• _Exercise description_
For this exercise, please reproduce the records below word for word, from the first line through the line with "the reaction AlH(dmap)*".
Top of Input data
First-principles data

fluorine transfer from adsorbed TaF₃ to the N-terminated ε-TaN(101̄1) surface to form adsorbed TaF₂ by optB88-vdW//rev-vdW-DF2 (remark: the same calculation in rev-vdW-DF2 missed its lab check) -> activation barrier from the adsorbed reactant 0.42 eV, energy of the transition state relative to the gas-phase reactant -4.47 eV
reaction Ru(dmbd)(CO)3* → Ru(CH3C(CH)C(CH2)CH3)(CO)3* + H* on Ru(0001) precovered with 7.5 O per nm², 1.59 nm² cell, dmbd: 2,3-dimethylbutadiene by optB88-vdW//rev-vdW-DF2 (remark: the same calculation in rev-vdW-DF2 missed its lab check on clean surfaces' barriers; an adsorbed state may be short-lived) -> activation barrier from the adsorbed reactant 1.06 eV
SiH₃F* → SiH₂F* + H* on Mo(110) by r2SCAN+rVV10//rev-vdW-DF2 (remark: the same calculation in rev-vdW-DF2 missed its lab check; it probably has a faster way to split) -> activation barrier from the adsorbed reactant 0.01 eV, energy of the transition state relative to the gas-phase reactant -2.83 eV
the reaction AlH(dmap)* → AlH* + dmap* on Cu(111), dmap: 1-dimethylamino-2-propoxide by RPBE//rev-vdW-DF2 (remark: the saddle has no imaginary mode on a rigid slab; DFT didn't follow the whole path) -> activation barrier from the adsorbed reactant 2.33 eV
SiIOC(CH₃)(CHC(CH₃)(O))* → acac* + SiI* on the Si-terminated PtSi(011) surface (b < a < c), acac: acetylacetonate by rev-vdW-DF2 (remark: this method missed its lab check; a much lower path may exist) -> activation barrier from the adsorbed reactant 1.58 eV
reaction CHCHC* → C2H2* + C* on Si-terminated hexagonal MoSi2(10-11) by RPBE//rev-vdW-DF2 (remark: the saddle has no imaginary mode on a rigid slab; the barrier may be too low, as DFT didn't follow the whole path) -> activation barrier from the adsorbed reactant 1.81 eV
elementary step CH₃CH₂CH₂* + * → CH₃CHCH₂* + H* on CoSi₂(111) with Si termination by RPBE//rev-vdW-DF2 -> activation barrier from the adsorbed reactant 1.30 eV
the reaction N(CH3)2* → CH3NCH2* + H* on Si-terminated C54-TiSi2(111) precovered with 8.8 Si per nm², 1.36 nm² cell by r2SCAN+rVV10//rev-vdW-DF2 (remark: the same calculation in rev-vdW-DF2 missed its lab check on clean surfaces' barriers) -> activation barrier from the adsorbed reactant 1.47 eV, reverse activation barrier from the separately adsorbed products 1.23 eV, energy of the transition state less that on the clean surface, both relative to the gas 0.27 eV
the reaction SiCl3OCH(CH2N(CH3)2)(CH3)* → SiCl2OCH(CH2N(CH3)2)(CH3)* + Cl* on Si-terminated NiSi2(111) by optB88-vdW//rev-vdW-DF2 (remark: the same calculation in rev-vdW-DF2 missed its lab check) -> activation barrier from the adsorbed reactant 0.53 eV, energy of the transition state relative to the gas-phase reactant -0.74 eV
reaction Si₃H₈* → SiH₃SiHSiH₃* + H* on Ru/Si-terminated CsCl-type RuSi(110) by r2SCAN+rVV10//rev-vdW-DF2 (remark: the same calculation in rev-vdW-DF2 missed its lab check; an adsorbate has partly split; the surface itself rearranges; it probably has a faster way to split) -> activation barrier from the adsorbed reactant 0.69 eV
*CH₂C(CH₂)N → *CH₂C(CH)N + *H on theta-CuAl₂(001) (Al-terminated) by optB88-vdW//rev-vdW-DF2 (remark: the same calculation in rev-vdW-DF2 missed its lab check; the surface itself rearranges) -> activation barrier from the adsorbed reactant 1.98 eV
step c-[C(CH₂CH₃)(SiI)CHCHCHCH](ad) → c-[C(CH₂CH₃)(Si)CHCHCHCH](ad) + I(ad) on the Si-terminated (011) facet of IrSi (b < a < c) by r2SCAN+rVV10//rev-vdW-DF2 (remark: the same calculation in rev-vdW-DF2 missed its lab check; the saddle has no imaginary mode on a rigid slab) -> activation barrier from the adsorbed reactant 0.20 eV
the reaction SiCl2* → SiCl* + Cl* on Si-terminated TaSi2(10-12) by r2SCAN+rVV10//rev-vdW-DF2 (remark: the same calculation in rev-vdW-DF2 missed its lab check; the saddle is mainly another motion than the bond's breaking) -> activation barrier from the adsorbed reactant 0.26 eV, energy of the transition state relative to the gas-phase reactant -2.05 eV
reaction Ni(dmap)2* → Ni(CH3N(CH3)CH2C(CH3)O)(dmap)* + H* on Ni/Si-terminated NiSi(111), dmap: 1-dimethylamino-2-propoxide by r2SCAN+rVV10//rev-vdW-DF2 (remark: the same calculation in rev-vdW-DF2 missed its lab check) -> activation barrier from the adsorbed reactant 1.03 eV, energy of the transition state relative to the gas-phase reactant -1.98 eV
the reaction SiH3SiH2* → SiH3* + SiH2* on Si-terminated Mo3Si(110) by rev-vdW-DF2 (remark: this method missed its lab check; an adsorbate has partly split) -> activation barrier from the adsorbed reactant 0.40 eV
the reaction CH2C(O)CHC(CH2)O* → CH2C(O)CHC(CH)O* + H* on Rh(111) by optB88-vdW//rev-vdW-DF2 (remark: the same calculation in rev-vdW-DF2 missed its lab check) -> activation barrier from the adsorbed reactant 1.20 eV
splitting of adsorbed SiI₂CH₃ into adsorbed SiICH₃ and one iodine adatom on the silicon-terminated (210) face of TiSi (axis lengths b < c < a) by r2SCAN+rVV10//rev-vdW-DF2 (remark: the same calculation in rev-vdW-DF2 missed its lab check) -> activation barrier from the adsorbed reactant 0.07 eV
CH₂CH₂OH* → CH₂CHOH* + H* on W(110) by optB88-vdW//rev-vdW-DF2 (remark: the same calculation in rev-vdW-DF2 missed its lab check) -> activation barrier from the adsorbed reactant 0.50 eV
the reaction Ni(CH2CHCH)* → Ni* + CH2CHCH* on Al/Ni-terminated NiAl(110) by rev-vdW-DF2 (remark: this method missed its lab check) -> activation barrier from the adsorbed reactant 0.89 eV
surface reaction Ti(NH₂)Cl_ads → Ti(NH)Cl_ads + H_ads on TiN(100), N/Ti termination by optB88-vdW//rev-vdW-DF2 (remark: the same calculation in rev-vdW-DF2 missed its lab check; the barrier may be too low, as DFT didn't follow the whole path) -> activation barrier from the adsorbed reactant 0.83 eV
the reaction CCHCH2CCCH2CH2CO* → CCHCHCCCH2CH2CO* + H* on Ir(211) by r2SCAN+rVV10//rev-vdW-DF2 (remark: the same calculation in rev-vdW-DF2 missed its lab check) -> activation barrier from the adsorbed reactant 0.65 eV
the reaction CH2C(C)CH2* → CH2CCH2* + C* on Mo/N-terminated β-Mo2N(001) by rev-vdW-DF2 (remark: this method missed its lab check) -> activation barrier from the adsorbed reactant 1.94 eV
the reaction CCCCC* → CCCC* + C* on Si-terminated NbSi2(10-12) by r2SCAN+rVV10//rev-vdW-DF2 (remark: the same calculation in rev-vdW-DF2 missed its lab check; the surface itself rearranges) -> activation barrier from the adsorbed reactant 1.43 eV
the reaction Al(C2H5)2F* → Al(C2H5)2* + F* on Al/Co-terminated CoAl(110) by optB88-vdW//rev-vdW-DF2 (remark: the same calculation in rev-vdW-DF2 missed its lab check; further bonds break past the saddle) -> activation barrier from the adsorbed reactant 0.69 eV, energy of the transition state relative to the gas-phase reactant -1.10 eV
elementary step Ta(C₂H₅)(CH₃)₃Cl* + * → Ta(C₂H₄)(CH₃)₃Cl* + H* on Al₃Ta(110) with Al termination by rev-vdW-DF2 (remark: this method missed its lab check; the barrier may be far too high, as the path may not begin at the reactant's lowest pose; further bonds break past the saddle) -> activation barrier from the adsorbed reactant 0.86 eV
reaction Ni(CH2CHCH)* → Ni* + CH2CHCH* on Ni-terminated δ-Ni2Si(100) (axes b < a < c) by rev-vdW-DF2 (remark: this method missed its lab check; the saddle has no imaginary mode on a rigid slab) -> activation barrier from the adsorbed reactant 0.41 eV
surface reaction CH₃C(CH₃)NC(CH₃)N_ads → CH₃C(CH₃)N_ads + CH₃CN_ads at the Co/Si-terminated (100) surface of CoSi by optB88-vdW//rev-vdW-DF2 (remark: the same calculation in rev-vdW-DF2 missed its lab check) -> activation barrier from the adsorbed reactant 0.56 eV
reaction Ti(CH3CH(CH3)O)2* → Ti(CH3CH(CH3)O)(CH3C(CH3)O)* + H* on Al-terminated Al3Ti(110) by r2SCAN+rVV10//rev-vdW-DF2 (remark: the same calculation in rev-vdW-DF2 missed its lab check; may include the slab's own magnetism; the barrier may be too low, as DFT didn't follow the whole path) -> activation barrier from the adsorbed reactant 1.04 eV
splitting of adsorbed CH₂NH into adsorbed CH₂N and one hydrogen adatom on the silicon-terminated (210) face of HfSi (axis lengths b < c < a) by optB88-vdW//rev-vdW-DF2 (remark: the same calculation in rev-vdW-DF2 missed its lab check) -> activation barrier from the adsorbed reactant 1.05 eV, energy of the transition state relative to the gas-phase reactant -0.82 eV
surface reaction CH₂CHCHC_ads → CHCHCHC_ads + H_ads on IrAl(110), Al/Ir termination by rev-vdW-DF2 (remark: this method missed its lab check) -> activation barrier from the adsorbed reactant 0.75 eV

Calculations on C1 Nb2 S1 Te1 [P3m1] with SevenNet-l3i5+D3(BJ) (machine-learned potential) yield a shear modulus (Hill average) of 16.67 GPa, a Young's modulus (Hill average) of 45.59 GPa, an elastic constant C11 of 161.0 GPa, an elastic constant C12 of 70.52 GPa, an elastic constant C13 of 24.17 GPa and an elastic constant C33 of 53.31 GPa.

DFT results

## La$_2$Au$_3$ZnGa$_4$ [P$\bar{4}$m2]
r²SCAN results
plasma frequency: 4.89 eV
rms electron group velocity at E$_F$: 6.81 ×10⁵ m/s
interconnect figure of merit ρλ: 14.5 ×10⁻¹⁶ Ω m²
ħω_p,min: 3.99 eV
maximum plasma energy ħω_p: 5.29 eV
product of resistivity and electron mean free path along the most favourable axis: 12.5 ×10⁻¹⁶ Ω m²

## YPt$_2$Al$_2$ [P4/nmm]
r²SCAN results
plasma frequency: 4.05 eV
rms electron group velocity at E$_F$: 4.29 ×10⁵ m/s
interconnect figure of merit ρλ: 14.7 ×10⁻¹⁶ Ω m²
ħω_p,min: 2.60 eV
maximum plasma energy ħω_p: 4.61 eV
product of resistivity and electron mean free path along the most favourable axis: 11.4 ×10⁻¹⁶ Ω m²

## V$_{12}$Ge$_3$Si [Pmmm]
r²SCAN results
plasma frequency: 2.99 eV
rms electron group velocity at E$_F$: 1.95 ×10⁵ m/s
interconnect figure of merit ρλ: 11.7 ×10⁻¹⁶ Ω m²
ħω_p,min: 2.95 eV
maximum plasma energy ħω_p: 3.02 eV
product of resistivity and electron mean free path along the most favourable axis: 11.6 ×10⁻¹⁶ Ω m²

## La$_4$GeSbSe$_2$ [P2/m]
r2SCAN+rVV10 results
plasma frequency: 3.19 eV
rms electron group velocity at E$_F$: 6.52 ×10⁵ m/s
interconnect figure of merit ρλ: 31.7 ×10⁻¹⁶ Ω m²
ħω_p,min: 3.11 eV
maximum plasma energy ħω_p: 3.26 eV
product of resistivity and electron mean free path along the most favourable axis: 30.6 ×10⁻¹⁶ Ω m²

## RhGe$_2$ [I4/mcm]
r²SCAN results
plasma frequency: 5.44 eV
rms electron group velocity at E$_F$: 7.22 ×10⁵ m/s
interconnect figure of merit ρλ: 12.9 ×10⁻¹⁶ Ω m²
ħω_p,min: 4.92 eV
maximum plasma energy ħω_p: 5.69 eV
product of resistivity and electron mean free path along the most favourable axis: 11.9 ×10⁻¹⁶ Ω m²

## Ca$_3$Pd$_6$Sn$_5$ [Pmmn]
r²SCAN results
plasma frequency: 3.46 eV
rms electron group velocity at E$_F$: 4.71 ×10⁵ m/s
interconnect figure of merit ρλ: 21.2 ×10⁻¹⁶ Ω m²
ħω_p,min: 2.63 eV
maximum plasma energy ħω_p: 4.59 eV
product of resistivity and electron mean free path along the most favourable axis: 13.2 ×10⁻¹⁶ Ω m²

## BaMg$_6$In$_2$ [P4/mmm]
r²SCAN results
plasma frequency: 4.96 eV
rms electron group velocity at E$_F$: 8.29 ×10⁵ m/s
interconnect figure of merit ρλ: 17.3 ×10⁻¹⁶ Ω m²
ħω_p,min: 4.78 eV
maximum plasma energy ħω_p: 5.31 eV
product of resistivity and electron mean free path along the most favourable axis: 15.9 ×10⁻¹⁶ Ω m²

## MnGaCr$_4$S$_8$ [F$\bar{4}$3m]
r²SCAN results
plasma frequency: 2.14 eV
rms electron group velocity at E$_F$: 3.06 ×10⁵ m/s
interconnect figure of merit ρλ: 34.4 ×10⁻¹⁶ Ω m²
degree of transport spin polarisation: 38 %

## Mg$_9$Ni$_4$In$_{11}$ [Cmmm]
r²SCAN results
plasma frequency: 4.40 eV
rms electron group velocity at E$_F$: 6.35 ×10⁵ m/s
interconnect figure of merit ρλ: 17.6 ×10⁻¹⁶ Ω m²
ħω_p,min: 3.97 eV
maximum plasma energy ħω_p: 4.98 eV
product of resistivity and electron mean free path along the most favourable axis: 14.8 ×10⁻¹⁶ Ω m²

## Ag$_3$Zn$_3$Ga$_2$ [C2/m]
r²SCAN results
plasma frequency: 6.16 eV
rms electron group velocity at E$_F$: 10.5 ×10⁵ m/s
interconnect figure of merit ρλ: 14.3 ×10⁻¹⁶ Ω m²
ħω_p,min: 5.59 eV
maximum plasma energy ħω_p: 6.44 eV
product of resistivity and electron mean free path along the most favourable axis: 13.4 ×10⁻¹⁶ Ω m²

## PtAgZn$_2$ [P4/mmm]
r²SCAN results
plasma frequency: 7.37 eV
rms electron group velocity at E$_F$: 12.5 ×10⁵ m/s
interconnect figure of merit ρλ: 11.9 ×10⁻¹⁶ Ω m²
ħω_p,min: 6.65 eV
maximum plasma energy ħω_p: 8.63 eV
product of resistivity and electron mean free path along the most favourable axis: 9.29 ×10⁻¹⁶ Ω m²

## RhPdZnSn [F$\bar{4}$3m]
r²SCAN results
plasma frequency: 6.64 eV
rms electron group velocity at E$_F$: 7.21 ×10⁵ m/s
interconnect figure of merit ρλ: 8.50 ×10⁻¹⁶ Ω m²

## BiP$_2$O$_6$ [Cmcm]
r²SCAN results
plasma frequency: 1.78 eV
rms electron group velocity at E$_F$: 5.94 ×10⁵ m/s
interconnect figure of merit ρλ: 107 ×10⁻¹⁶ Ω m²
ħω_p,min: 0.10 eV
maximum plasma energy ħω_p: 3.08 eV
product of resistivity and electron mean free path along the most favourable axis: 36.3 ×10⁻¹⁶ Ω m²

## Ba$_2$IrO$_4$ [I4$_1$/acd]
r²SCAN results
plasma frequency: 2.18 eV
rms electron group velocity at E$_F$: 2.94 ×10⁵ m/s
interconnect figure of merit ρλ: 33.2 ×10⁻¹⁶ Ω m²
ħω_p,min: 0.26 eV
maximum plasma energy ħω_p: 2.67 eV
product of resistivity and electron mean free path along the most favourable axis: 22.3 ×10⁻¹⁶ Ω m²

## LaCrAsO [P4/nmm]
r²SCAN results
plasma frequency: 2.40 eV
rms electron group velocity at E$_F$: 2.78 ×10⁵ m/s
interconnect figure of merit ρλ: 25.8 ×10⁻¹⁶ Ω m²
ħω_p,min: 0.35 eV
maximum plasma energy ħω_p: 2.93 eV
product of resistivity and electron mean free path along the most favourable axis: 17.4 ×10⁻¹⁶ Ω m²

## YRhSb$_2$ [P4/nmm]
r²SCAN results
plasma frequency: 4.27 eV
rms electron group velocity at E$_F$: 5.66 ×10⁵ m/s
interconnect figure of merit ρλ: 16.8 ×10⁻¹⁶ Ω m²
ħω_p,min: 2.95 eV
maximum plasma energy ħω_p: 4.80 eV
product of resistivity and electron mean free path along the most favourable axis: 13.6 ×10⁻¹⁶ Ω m²

## CuRh2Se4 [Fd-3m]
r²SCAN results
plasma frequency: 1.86 eV
rms electron group velocity at E$_F$: 1.79 ×10⁵ m/s
interconnect figure of merit ρλ: 28.0 ×10⁻¹⁶ Ω m²

## Pd5GaAs [P4/mmm]
r²SCAN results
plasma frequency: 3.08 eV
rms electron group velocity at E$_F$: 6.81 ×10⁵ m/s
interconnect figure of merit ρλ: 37.5 ×10⁻¹⁶ Ω m²
ħω_p,min: 2.95 eV
maximum plasma energy ħω_p: 3.32 eV
product of resistivity and electron mean free path along the most favourable axis: 31.5 ×10⁻¹⁶ Ω m²

## CaY$_3$Cu$_4$ [R$\bar{3}$m]
r²SCAN results
plasma frequency: 4.74 eV
rms electron group velocity at E$_F$: 5.50 ×10⁵ m/s
interconnect figure of merit ρλ: 12.5 ×10⁻¹⁶ Ω m²
ħω_p,min: 4.49 eV
maximum plasma energy ħω_p: 4.86 eV
product of resistivity and electron mean free path along the most favourable axis: 11.9 ×10⁻¹⁶ Ω m²

## Mo$_2$Ni$_6$Ir [Fmmm]
r²SCAN results
plasma frequency: 4.72 eV
rms electron group velocity at E$_F$: 3.23 ×10⁵ m/s
interconnect figure of merit ρλ: 8.05 ×10⁻¹⁶ Ω m²
ħω_p,min: 4.27 eV
maximum plasma energy ħω_p: 4.97 eV
product of resistivity and electron mean free path along the most favourable axis: 7.13 ×10⁻¹⁶ Ω m²

## Au$_6$ZnAl$_2$ [Fmmm]
r²SCAN results
plasma frequency: 8.03 eV
rms electron group velocity at E$_F$: 12.8 ×10⁵ m/s
interconnect figure of merit ρλ: 9.98 ×10⁻¹⁶ Ω m²
ħω_p,min: 8.01 eV
maximum plasma energy ħω_p: 8.08 eV
product of resistivity and electron mean free path along the most favourable axis: 9.81 ×10⁻¹⁶ Ω m²

## Eu$_3$Ga$_5$ [Cmcm]
r²SCAN results
plasma frequency: 1.76 eV
rms electron group velocity at E$_F$: 2.30 ×10⁵ m/s
interconnect figure of merit ρλ: 39.3 ×10⁻¹⁶ Ω m²
ħω_p,min: 1.15 eV
maximum plasma energy ħω_p: 2.40 eV
product of resistivity and electron mean free path along the most favourable axis: 21.7 ×10⁻¹⁶ Ω m²

## MnRh$_4$Al$_5$ [P4/mmm]
r²SCAN results
plasma frequency: 3.91 eV
rms electron group velocity at E$_F$: 5.57 ×10⁵ m/s
interconnect figure of merit ρλ: 20.5 ×10⁻¹⁶ Ω m²
ħω_p,min: 3.67 eV
maximum plasma energy ħω_p: 4.02 eV
product of resistivity and electron mean free path along the most favourable axis: 18.8 ×10⁻¹⁶ Ω m²

## Mg$_2$Pd$_2$Bi [P4/mbm]
r²SCAN results
plasma frequency: 5.91 eV
rms electron group velocity at E$_F$: 8.99 ×10⁵ m/s
interconnect figure of merit ρλ: 13.6 ×10⁻¹⁶ Ω m²
ħω_p,min: 5.11 eV
maximum plasma energy ħω_p: 7.24 eV
product of resistivity and electron mean free path along the most favourable axis: 10.1 ×10⁻¹⁶ Ω m²

## NiGe$_{14}$Si$_{17}$ [Pm]
r²SCAN results
plasma frequency: 1.33 eV
rms electron group velocity at E$_F$: 4.64 ×10⁵ m/s
interconnect figure of merit ρλ: 150 ×10⁻¹⁶ Ω m²
ħω_p,min: 0.10 eV
maximum plasma energy ħω_p: 2.15 eV
product of resistivity and electron mean free path along the most favourable axis: 57.8 ×10⁻¹⁶ Ω m²

## NpZn$_3$P$_3$ [P6$_3$/mmc]
r²SCAN results
plasma frequency: 1.44 eV
rms electron group velocity at E$_F$: 4.79 ×10⁵ m/s
interconnect figure of merit ρλ: 118 ×10⁻¹⁶ Ω m²
ħω_p,min: 0.48 eV
maximum plasma energy ħω_p: 1.73 eV
product of resistivity and electron mean free path along the most favourable axis: 82.3 ×10⁻¹⁶ Ω m²

## CrFe$_3$B$_2$ [Fmm2]
r²SCAN results
plasma frequency: 3.10 eV
rms electron group velocity at E$_F$: 2.48 ×10⁵ m/s
interconnect figure of merit ρλ: 14.0 ×10⁻¹⁶ Ω m²
ħω_p,min: 2.67 eV
maximum plasma energy ħω_p: 3.49 eV
product of resistivity and electron mean free path along the most favourable axis: 11.6 ×10⁻¹⁶ Ω m²

## AuRhSe4 [C2/m]
r²SCAN results
plasma frequency: 1.03 eV
rms electron group velocity at E$_F$: 3.13 ×10⁵ m/s
interconnect figure of merit ρλ: 163 ×10⁻¹⁶ Ω m²
ħω_p,min: 0.60 eV
maximum plasma energy ħω_p: 1.25 eV
product of resistivity and electron mean free path along the most favourable axis: 114 ×10⁻¹⁶ Ω m²

## HfRuRh$_2$B [P4/mmm]
r²SCAN results
plasma frequency: 3.52 eV
rms electron group velocity at E$_F$: 3.22 ×10⁵ m/s
interconnect figure of merit ρλ: 13.7 ×10⁻¹⁶ Ω m²
ħω_p,min: 3.08 eV
maximum plasma energy ħω_p: 4.27 eV
product of resistivity and electron mean free path along the most favourable axis: 9.54 ×10⁻¹⁶ Ω m²

## LiLa2ThS5 [Cmc21]
r²SCAN results
plasma frequency: 1.77 eV
rms electron group velocity at E$_F$: 3.72 ×10⁵ m/s
interconnect figure of merit ρλ: 65.2 ×10⁻¹⁶ Ω m²
ħω_p,min: 0.28 eV
maximum plasma energy ħω_p: 2.71 eV
product of resistivity and electron mean free path along the most favourable axis: 30.5 ×10⁻¹⁶ Ω m²

## Ca2Pd4Sn3Ge [P-4m2]
r²SCAN results
plasma frequency: 5.20 eV
rms electron group velocity at E$_F$: 7.13 ×10⁵ m/s
interconnect figure of merit ρλ: 13.3 ×10⁻¹⁶ Ω m²
ħω_p,min: 3.49 eV
maximum plasma energy ħω_p: 5.87 eV
product of resistivity and electron mean free path along the most favourable axis: 10.2 ×10⁻¹⁶ Ω m²

## Au$_4$InGaBi$_2$ [P2/m]
r²SCAN results
plasma frequency: 7.62 eV
rms electron group velocity at E$_F$: 11.0 ×10⁵ m/s
interconnect figure of merit ρλ: 9.82 ×10⁻¹⁶ Ω m²
ħω_p,min: 7.09 eV
maximum plasma energy ħω_p: 8.28 eV
product of resistivity and electron mean free path along the most favourable axis: 8.26 ×10⁻¹⁶ Ω m²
Bottom of Input data
• _Written response_
First-principles data

fluorine transfer from adsorbed TaF₃ to the N-terminated ε-TaN(101̄1) surface to form adsorbed TaF₂ by optB88-vdW//rev-vdW-DF2 (remark: the same calculation in rev-vdW-DF2 missed its lab check) -> activation barrier from the adsorbed reactant 0.42 eV, energy of the transition state relative to the gas-phase reactant -4.47 eV
reaction Ru(dmbd)(CO)3* → Ru(CH3C(CH)C(CH2)CH3)(CO)3* + H* on Ru(0001) precovered with 7.5 O per nm², 1.59 nm² cell, dmbd: 2,3-dimethylbutadiene by optB88-vdW//rev-vdW-DF2 (remark: the same calculation in rev-vdW-DF2 missed its lab check on clean surfaces' barriers; an adsorbed state may be short-lived) -> activation barrier from the adsorbed reactant 1.06 eV
SiH₃F* → SiH₂F* + H* on Mo(110) by r2SCAN+rVV10//rev-vdW-DF2 (remark: the same calculation in rev-vdW-DF2 missed its lab check; it probably has a faster way to split) -> activation barrier from the adsorbed reactant 0.01 eV, energy of the transition state relative to the gas-phase reactant -2.83 eV
the reaction AlH(dmap)* → AlH* + dmap* on Cu(111), dmap: 1-dimethylamino-2-propoxide by RPBE//rev-vdW-DF2 (remark: the saddle has no imaginary mode on a rigid slab; DFT didn't follow the whole path) -> activation barrier from the adsorbed reactant 2.33 eV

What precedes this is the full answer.